▸ **TASK STATEMENT**
Please print the entries below exactly, from the line with "## Y3NiRh2 [P-3m1]" through the line with "Output of a", including both of those lines and leaving out all others.

─── INFORMATION SHOWN ───

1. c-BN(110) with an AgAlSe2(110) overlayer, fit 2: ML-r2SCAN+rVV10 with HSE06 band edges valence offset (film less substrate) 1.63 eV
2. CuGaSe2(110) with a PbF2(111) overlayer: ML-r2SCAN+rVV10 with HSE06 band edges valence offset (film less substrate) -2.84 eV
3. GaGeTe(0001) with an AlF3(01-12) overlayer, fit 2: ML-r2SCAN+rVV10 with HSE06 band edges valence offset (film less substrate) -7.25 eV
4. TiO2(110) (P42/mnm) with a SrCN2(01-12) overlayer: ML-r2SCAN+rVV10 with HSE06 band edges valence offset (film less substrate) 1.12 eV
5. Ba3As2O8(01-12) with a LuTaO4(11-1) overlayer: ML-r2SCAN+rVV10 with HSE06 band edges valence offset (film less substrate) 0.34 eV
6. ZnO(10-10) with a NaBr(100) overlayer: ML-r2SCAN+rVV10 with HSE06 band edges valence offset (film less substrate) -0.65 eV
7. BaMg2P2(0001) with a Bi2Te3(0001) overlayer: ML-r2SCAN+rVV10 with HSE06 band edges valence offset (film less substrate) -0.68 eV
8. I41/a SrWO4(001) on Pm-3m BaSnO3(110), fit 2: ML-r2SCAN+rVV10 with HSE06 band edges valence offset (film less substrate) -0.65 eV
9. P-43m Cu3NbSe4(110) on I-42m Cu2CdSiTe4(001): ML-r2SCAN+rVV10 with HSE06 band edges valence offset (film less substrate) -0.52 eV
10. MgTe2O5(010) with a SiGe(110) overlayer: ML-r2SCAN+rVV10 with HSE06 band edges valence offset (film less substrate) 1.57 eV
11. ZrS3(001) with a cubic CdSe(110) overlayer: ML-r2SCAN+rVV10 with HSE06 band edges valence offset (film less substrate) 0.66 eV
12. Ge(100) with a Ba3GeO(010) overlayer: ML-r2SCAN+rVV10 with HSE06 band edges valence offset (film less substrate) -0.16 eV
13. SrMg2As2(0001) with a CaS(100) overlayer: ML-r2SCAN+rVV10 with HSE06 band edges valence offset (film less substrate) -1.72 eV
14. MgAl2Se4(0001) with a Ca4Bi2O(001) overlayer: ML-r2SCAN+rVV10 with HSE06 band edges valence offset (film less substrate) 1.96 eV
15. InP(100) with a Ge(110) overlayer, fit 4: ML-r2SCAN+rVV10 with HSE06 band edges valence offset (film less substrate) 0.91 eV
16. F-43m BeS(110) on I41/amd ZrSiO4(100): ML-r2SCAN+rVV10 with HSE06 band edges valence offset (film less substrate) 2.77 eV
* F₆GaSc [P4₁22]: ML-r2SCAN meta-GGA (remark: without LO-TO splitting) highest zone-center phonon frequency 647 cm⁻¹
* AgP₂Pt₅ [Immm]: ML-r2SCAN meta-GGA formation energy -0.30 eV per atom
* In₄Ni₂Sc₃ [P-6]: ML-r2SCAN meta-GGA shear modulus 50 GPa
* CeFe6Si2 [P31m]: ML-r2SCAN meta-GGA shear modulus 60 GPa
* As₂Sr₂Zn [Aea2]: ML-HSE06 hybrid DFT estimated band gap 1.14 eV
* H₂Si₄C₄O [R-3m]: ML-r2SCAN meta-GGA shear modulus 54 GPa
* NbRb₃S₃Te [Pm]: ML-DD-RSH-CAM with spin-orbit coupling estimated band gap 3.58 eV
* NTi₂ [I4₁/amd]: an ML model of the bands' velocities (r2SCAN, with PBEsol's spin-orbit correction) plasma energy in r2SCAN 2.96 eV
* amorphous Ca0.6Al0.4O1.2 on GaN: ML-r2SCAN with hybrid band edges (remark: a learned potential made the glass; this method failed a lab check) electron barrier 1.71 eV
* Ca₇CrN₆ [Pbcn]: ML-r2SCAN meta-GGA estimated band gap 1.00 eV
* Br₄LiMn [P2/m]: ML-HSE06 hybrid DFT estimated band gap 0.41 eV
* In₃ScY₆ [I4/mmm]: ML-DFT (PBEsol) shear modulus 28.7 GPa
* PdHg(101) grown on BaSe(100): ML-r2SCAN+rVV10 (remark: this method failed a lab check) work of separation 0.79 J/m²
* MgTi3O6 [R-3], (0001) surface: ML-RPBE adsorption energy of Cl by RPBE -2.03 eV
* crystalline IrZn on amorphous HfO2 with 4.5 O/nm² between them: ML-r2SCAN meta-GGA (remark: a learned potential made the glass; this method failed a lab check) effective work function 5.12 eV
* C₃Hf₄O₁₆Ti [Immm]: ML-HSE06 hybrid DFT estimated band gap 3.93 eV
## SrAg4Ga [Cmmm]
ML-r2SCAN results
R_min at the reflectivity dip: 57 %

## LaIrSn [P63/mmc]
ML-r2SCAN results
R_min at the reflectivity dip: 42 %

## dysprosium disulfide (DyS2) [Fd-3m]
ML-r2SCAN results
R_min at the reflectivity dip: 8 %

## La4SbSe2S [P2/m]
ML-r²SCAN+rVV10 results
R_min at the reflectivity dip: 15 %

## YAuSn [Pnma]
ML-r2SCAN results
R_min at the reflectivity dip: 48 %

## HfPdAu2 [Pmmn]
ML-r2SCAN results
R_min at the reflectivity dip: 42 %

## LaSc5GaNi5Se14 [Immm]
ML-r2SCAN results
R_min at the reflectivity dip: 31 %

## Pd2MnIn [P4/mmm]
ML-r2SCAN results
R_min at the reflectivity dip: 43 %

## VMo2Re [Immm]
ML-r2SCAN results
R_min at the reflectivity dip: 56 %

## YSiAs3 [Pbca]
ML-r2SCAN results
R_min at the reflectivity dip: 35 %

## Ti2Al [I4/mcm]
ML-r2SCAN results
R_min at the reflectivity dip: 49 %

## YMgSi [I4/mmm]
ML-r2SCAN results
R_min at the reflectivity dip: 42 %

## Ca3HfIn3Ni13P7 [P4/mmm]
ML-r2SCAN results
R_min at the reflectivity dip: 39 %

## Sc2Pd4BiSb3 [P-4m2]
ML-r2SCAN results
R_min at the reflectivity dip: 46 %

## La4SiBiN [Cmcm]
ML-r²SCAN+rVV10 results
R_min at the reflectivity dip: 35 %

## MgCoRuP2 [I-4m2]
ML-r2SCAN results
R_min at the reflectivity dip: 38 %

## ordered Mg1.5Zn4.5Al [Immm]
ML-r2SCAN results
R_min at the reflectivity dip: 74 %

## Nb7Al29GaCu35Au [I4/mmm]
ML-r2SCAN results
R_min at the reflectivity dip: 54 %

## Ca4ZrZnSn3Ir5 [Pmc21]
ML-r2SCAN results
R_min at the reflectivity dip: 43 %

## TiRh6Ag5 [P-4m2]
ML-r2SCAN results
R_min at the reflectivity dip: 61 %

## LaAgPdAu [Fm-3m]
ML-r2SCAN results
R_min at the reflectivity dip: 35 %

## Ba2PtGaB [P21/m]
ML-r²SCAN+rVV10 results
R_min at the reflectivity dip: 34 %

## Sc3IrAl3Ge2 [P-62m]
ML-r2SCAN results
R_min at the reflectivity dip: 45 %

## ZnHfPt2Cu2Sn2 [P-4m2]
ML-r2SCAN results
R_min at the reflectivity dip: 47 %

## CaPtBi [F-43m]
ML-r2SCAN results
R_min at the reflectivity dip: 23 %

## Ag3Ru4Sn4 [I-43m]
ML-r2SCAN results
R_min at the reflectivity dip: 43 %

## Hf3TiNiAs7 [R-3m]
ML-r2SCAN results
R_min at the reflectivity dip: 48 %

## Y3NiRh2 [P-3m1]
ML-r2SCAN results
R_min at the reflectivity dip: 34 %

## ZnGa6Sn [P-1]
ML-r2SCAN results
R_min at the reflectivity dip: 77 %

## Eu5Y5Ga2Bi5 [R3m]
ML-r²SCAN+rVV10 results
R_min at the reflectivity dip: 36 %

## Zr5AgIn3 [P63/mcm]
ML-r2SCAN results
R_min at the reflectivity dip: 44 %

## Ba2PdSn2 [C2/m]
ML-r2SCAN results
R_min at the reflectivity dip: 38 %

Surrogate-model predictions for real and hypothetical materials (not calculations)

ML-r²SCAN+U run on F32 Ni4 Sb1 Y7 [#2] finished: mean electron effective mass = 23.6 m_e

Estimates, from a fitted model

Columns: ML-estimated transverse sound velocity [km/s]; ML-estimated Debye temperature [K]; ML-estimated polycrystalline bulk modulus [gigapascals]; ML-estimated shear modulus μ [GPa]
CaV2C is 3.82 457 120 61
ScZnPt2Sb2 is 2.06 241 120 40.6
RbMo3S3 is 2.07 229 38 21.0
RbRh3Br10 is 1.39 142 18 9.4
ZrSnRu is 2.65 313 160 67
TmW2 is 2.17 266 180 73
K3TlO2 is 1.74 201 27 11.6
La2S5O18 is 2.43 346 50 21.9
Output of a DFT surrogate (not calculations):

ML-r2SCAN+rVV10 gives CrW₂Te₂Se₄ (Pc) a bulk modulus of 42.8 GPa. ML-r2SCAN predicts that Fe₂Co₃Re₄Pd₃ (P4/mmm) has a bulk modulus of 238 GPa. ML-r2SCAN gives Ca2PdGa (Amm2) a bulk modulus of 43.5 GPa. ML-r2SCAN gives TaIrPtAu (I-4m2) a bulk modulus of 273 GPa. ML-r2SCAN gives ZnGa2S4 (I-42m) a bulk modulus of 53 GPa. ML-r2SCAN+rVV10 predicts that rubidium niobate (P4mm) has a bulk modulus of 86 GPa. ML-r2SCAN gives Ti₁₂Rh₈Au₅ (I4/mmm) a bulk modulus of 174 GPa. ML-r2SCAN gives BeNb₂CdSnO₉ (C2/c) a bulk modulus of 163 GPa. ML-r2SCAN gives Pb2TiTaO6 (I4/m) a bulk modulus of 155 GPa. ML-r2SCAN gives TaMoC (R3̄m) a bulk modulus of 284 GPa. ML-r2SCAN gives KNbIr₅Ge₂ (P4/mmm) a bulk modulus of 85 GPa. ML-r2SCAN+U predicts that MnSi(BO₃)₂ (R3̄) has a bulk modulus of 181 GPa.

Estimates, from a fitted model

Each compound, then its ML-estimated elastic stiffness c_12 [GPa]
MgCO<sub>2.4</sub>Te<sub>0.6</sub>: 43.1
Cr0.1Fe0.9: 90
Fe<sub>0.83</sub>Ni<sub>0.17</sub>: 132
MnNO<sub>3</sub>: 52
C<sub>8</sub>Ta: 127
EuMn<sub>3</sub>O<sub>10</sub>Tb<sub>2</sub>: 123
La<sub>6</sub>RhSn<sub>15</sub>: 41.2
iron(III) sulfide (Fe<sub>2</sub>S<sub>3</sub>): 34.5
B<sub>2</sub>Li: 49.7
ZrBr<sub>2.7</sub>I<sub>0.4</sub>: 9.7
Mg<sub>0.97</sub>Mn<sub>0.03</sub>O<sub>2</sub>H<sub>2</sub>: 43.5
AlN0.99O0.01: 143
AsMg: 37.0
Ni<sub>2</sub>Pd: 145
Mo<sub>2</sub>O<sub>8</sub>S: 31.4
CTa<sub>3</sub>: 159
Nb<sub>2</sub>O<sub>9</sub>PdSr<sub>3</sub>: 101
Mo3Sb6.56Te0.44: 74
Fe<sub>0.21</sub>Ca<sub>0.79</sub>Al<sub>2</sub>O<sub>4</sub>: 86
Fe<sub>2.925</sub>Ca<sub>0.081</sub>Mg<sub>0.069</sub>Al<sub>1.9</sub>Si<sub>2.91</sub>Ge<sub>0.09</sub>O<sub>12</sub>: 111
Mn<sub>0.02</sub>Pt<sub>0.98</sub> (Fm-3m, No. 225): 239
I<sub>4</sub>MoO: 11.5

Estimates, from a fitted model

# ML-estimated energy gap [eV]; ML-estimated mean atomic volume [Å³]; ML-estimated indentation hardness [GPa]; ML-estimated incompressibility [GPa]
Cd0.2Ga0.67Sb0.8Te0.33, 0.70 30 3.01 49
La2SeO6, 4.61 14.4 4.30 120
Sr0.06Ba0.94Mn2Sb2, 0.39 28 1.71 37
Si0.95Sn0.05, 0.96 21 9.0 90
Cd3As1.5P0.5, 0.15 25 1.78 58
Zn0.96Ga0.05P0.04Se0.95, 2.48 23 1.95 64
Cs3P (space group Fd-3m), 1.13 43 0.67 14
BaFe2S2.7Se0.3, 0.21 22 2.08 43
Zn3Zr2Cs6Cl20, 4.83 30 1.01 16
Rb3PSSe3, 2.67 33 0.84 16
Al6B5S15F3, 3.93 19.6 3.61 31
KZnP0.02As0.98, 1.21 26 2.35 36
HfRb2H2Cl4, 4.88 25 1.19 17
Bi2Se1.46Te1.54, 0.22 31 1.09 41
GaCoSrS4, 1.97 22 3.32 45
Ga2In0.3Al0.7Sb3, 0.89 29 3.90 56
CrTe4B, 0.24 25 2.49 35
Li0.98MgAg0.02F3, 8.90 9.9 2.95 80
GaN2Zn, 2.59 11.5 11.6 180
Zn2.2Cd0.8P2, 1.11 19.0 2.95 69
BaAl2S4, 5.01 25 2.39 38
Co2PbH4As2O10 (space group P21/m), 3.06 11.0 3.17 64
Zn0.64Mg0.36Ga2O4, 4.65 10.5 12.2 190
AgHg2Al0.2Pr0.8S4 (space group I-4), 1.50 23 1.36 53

───
─── INFORMATION SHOWN ───

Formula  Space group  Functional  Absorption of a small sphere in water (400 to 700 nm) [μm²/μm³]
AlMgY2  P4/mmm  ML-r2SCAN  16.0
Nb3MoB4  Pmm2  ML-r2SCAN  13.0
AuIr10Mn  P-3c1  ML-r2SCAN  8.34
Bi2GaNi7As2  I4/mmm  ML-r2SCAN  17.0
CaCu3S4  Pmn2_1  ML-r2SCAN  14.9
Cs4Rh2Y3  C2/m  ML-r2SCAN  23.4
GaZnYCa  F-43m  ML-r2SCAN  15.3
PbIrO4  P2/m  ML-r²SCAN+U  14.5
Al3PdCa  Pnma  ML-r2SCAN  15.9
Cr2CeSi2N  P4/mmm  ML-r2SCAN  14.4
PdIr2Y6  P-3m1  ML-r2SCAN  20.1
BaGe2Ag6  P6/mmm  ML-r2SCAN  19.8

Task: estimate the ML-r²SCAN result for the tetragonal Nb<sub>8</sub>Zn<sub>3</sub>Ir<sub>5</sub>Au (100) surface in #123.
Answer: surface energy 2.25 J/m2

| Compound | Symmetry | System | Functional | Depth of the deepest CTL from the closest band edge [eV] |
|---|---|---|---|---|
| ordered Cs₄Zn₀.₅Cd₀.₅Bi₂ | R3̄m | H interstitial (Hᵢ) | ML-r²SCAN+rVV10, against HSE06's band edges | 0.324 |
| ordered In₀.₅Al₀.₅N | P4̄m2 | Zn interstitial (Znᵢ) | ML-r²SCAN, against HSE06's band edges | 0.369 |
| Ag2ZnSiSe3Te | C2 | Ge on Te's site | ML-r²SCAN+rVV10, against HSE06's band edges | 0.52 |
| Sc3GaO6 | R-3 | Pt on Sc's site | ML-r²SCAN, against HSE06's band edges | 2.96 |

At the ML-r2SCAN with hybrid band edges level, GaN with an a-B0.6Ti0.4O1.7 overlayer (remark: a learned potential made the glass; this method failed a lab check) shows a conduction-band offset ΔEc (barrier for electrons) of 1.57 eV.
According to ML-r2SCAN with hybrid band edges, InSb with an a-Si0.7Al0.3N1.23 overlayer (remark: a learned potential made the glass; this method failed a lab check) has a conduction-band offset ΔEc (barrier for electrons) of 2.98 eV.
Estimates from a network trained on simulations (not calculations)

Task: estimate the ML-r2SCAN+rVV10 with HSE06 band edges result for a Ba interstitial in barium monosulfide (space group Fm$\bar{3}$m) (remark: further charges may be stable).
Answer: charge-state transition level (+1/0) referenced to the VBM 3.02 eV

───

▸ **EXPECTED OUTPUT**
## Y3NiRh2 [P-3m1]
ML-r2SCAN results
R_min at the reflectivity dip: 34 %

## ZnGa6Sn [P-1]
ML-r2SCAN results
R_min at the reflectivity dip: 77 %

## Eu5Y5Ga2Bi5 [R3m]
ML-r²SCAN+rVV10 results
R_min at the reflectivity dip: 36 %

## Zr5AgIn3 [P63/mcm]
ML-r2SCAN results
R_min at the reflectivity dip: 44 %

## Ba2PdSn2 [C2/m]
ML-r2SCAN results
R_min at the reflectivity dip: 38 %

Surrogate-model predictions for real and hypothetical materials (not calculations)

ML-r²SCAN+U run on F32 Ni4 Sb1 Y7 [#2] finished: mean electron effective mass = 23.6 m_e

Estimates, from a fitted model

Columns: ML-estimated transverse sound velocity [km/s]; ML-estimated Debye temperature [K]; ML-estimated polycrystalline bulk modulus [gigapascals]; ML-estimated shear modulus μ [GPa]
CaV2C is 3.82 457 120 61
ScZnPt2Sb2 is 2.06 241 120 40.6
RbMo3S3 is 2.07 229 38 21.0
RbRh3Br10 is 1.39 142 18 9.4
ZrSnRu is 2.65 313 160 67
TmW2 is 2.17 266 180 73
K3TlO2 is 1.74 201 27 11.6
La2S5O18 is 2.43 346 50 21.9
Output of a DFT surrogate (not calculations):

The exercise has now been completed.